> Problem details: Every line with "spin" in it should be copied from the data.

> Input for this task:
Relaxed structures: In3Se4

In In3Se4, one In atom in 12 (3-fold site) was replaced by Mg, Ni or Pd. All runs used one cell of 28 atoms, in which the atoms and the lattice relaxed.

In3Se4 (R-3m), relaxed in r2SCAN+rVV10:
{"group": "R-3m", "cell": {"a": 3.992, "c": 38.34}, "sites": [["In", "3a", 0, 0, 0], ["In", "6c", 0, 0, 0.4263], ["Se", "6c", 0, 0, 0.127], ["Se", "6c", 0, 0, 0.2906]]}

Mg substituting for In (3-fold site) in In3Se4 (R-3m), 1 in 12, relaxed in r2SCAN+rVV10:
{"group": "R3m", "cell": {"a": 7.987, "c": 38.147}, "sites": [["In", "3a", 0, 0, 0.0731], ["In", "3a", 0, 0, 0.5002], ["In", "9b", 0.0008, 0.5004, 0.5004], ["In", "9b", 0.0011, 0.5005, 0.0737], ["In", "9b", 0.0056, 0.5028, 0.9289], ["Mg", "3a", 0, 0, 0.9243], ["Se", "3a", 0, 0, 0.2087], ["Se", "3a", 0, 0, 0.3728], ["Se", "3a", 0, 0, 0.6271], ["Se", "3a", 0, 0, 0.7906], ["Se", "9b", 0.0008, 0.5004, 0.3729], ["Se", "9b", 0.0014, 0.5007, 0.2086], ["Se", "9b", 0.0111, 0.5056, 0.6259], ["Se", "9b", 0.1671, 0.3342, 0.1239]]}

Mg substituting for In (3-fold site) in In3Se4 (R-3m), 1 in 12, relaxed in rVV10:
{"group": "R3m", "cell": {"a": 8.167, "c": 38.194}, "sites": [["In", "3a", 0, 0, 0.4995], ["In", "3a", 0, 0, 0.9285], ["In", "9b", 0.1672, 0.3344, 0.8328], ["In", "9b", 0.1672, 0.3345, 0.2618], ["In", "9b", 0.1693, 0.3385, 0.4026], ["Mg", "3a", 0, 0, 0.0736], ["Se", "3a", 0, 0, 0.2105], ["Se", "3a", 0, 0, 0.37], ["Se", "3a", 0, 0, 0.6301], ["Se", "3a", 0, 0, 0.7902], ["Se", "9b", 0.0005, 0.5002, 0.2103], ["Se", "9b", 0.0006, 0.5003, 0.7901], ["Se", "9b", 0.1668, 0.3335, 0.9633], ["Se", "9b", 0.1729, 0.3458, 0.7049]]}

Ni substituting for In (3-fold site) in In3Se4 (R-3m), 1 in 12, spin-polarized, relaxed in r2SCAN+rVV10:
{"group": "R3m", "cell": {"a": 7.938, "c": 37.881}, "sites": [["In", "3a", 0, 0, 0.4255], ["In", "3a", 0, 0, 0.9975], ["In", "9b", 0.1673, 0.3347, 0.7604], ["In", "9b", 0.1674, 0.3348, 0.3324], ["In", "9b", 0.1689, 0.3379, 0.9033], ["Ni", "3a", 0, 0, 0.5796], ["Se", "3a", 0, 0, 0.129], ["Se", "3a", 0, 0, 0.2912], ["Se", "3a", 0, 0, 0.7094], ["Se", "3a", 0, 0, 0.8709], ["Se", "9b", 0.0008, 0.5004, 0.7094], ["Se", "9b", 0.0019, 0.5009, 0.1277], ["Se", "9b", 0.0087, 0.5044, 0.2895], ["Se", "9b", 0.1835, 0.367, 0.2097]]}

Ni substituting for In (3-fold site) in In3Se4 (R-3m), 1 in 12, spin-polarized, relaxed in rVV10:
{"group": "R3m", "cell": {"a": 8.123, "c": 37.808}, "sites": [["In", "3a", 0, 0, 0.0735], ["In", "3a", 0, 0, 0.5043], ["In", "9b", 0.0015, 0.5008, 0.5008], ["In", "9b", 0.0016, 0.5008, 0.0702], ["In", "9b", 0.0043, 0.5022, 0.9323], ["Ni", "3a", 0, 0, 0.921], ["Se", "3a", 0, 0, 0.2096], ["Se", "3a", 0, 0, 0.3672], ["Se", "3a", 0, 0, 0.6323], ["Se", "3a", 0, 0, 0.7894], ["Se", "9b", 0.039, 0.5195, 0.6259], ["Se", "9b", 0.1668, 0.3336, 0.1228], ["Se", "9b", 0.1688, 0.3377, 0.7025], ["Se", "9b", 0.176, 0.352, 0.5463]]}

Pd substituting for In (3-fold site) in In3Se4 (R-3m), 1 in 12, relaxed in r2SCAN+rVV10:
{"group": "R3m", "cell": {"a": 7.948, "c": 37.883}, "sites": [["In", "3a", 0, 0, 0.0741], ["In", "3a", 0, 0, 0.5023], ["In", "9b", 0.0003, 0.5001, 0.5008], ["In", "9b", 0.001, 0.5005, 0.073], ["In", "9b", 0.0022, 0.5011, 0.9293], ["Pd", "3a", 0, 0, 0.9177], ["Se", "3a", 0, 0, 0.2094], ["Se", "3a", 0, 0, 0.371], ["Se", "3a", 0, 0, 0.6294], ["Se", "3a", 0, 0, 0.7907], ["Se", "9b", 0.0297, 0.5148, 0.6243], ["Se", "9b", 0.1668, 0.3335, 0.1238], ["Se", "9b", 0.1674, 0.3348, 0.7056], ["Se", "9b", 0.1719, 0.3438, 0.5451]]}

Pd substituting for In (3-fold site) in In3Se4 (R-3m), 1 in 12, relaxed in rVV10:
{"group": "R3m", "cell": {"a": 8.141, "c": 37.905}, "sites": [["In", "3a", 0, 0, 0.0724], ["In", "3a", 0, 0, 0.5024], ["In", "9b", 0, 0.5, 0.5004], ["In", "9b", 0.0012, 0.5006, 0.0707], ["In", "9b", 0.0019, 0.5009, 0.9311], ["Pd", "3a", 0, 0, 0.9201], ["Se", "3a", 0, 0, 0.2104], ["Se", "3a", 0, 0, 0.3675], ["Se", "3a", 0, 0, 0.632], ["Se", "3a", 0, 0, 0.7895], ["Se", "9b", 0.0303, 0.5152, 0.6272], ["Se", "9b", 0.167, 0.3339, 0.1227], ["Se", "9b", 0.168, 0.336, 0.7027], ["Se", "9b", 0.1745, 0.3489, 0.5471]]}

> Exercise solution:
Ni substituting for In (3-fold site) in In3Se4 (R-3m), 1 in 12, spin-polarized, relaxed in r2SCAN+rVV10:
Ni substituting for In (3-fold site) in In3Se4 (R-3m), 1 in 12, spin-polarized, relaxed in rVV10:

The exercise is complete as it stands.